» **Work required**:
Read the listing below and copy out each line where the word "r²SCAN" occurs.

» **The data**:
First-principles data

With r²SCAN, we obtain for BaZnP$_2$O$_7$ (P-1) (based on the r²SCAN-rVV10 crystal structure) an electronic permittivity of 2.88.
Calculations on wurtzite ZnO (P63mc) (on the r2SCAN structure) with PBEsol (remark: on the structure from r²SCAN) yield an electronic permittivity of 5.32. When it is measured, the electronic permittivity is 3.75 (wurtzite).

» **Task response**:
With r²SCAN, we obtain for BaZnP$_2$O$_7$ (P-1) (based on the r²SCAN-rVV10 crystal structure) an electronic permittivity of 2.88.
Calculations on wurtzite ZnO (P63mc) (on the r2SCAN structure) with PBEsol (remark: on the structure from r²SCAN) yield an electronic permittivity of 5.32. When it is measured, the electronic permittivity is 3.75 (wurtzite).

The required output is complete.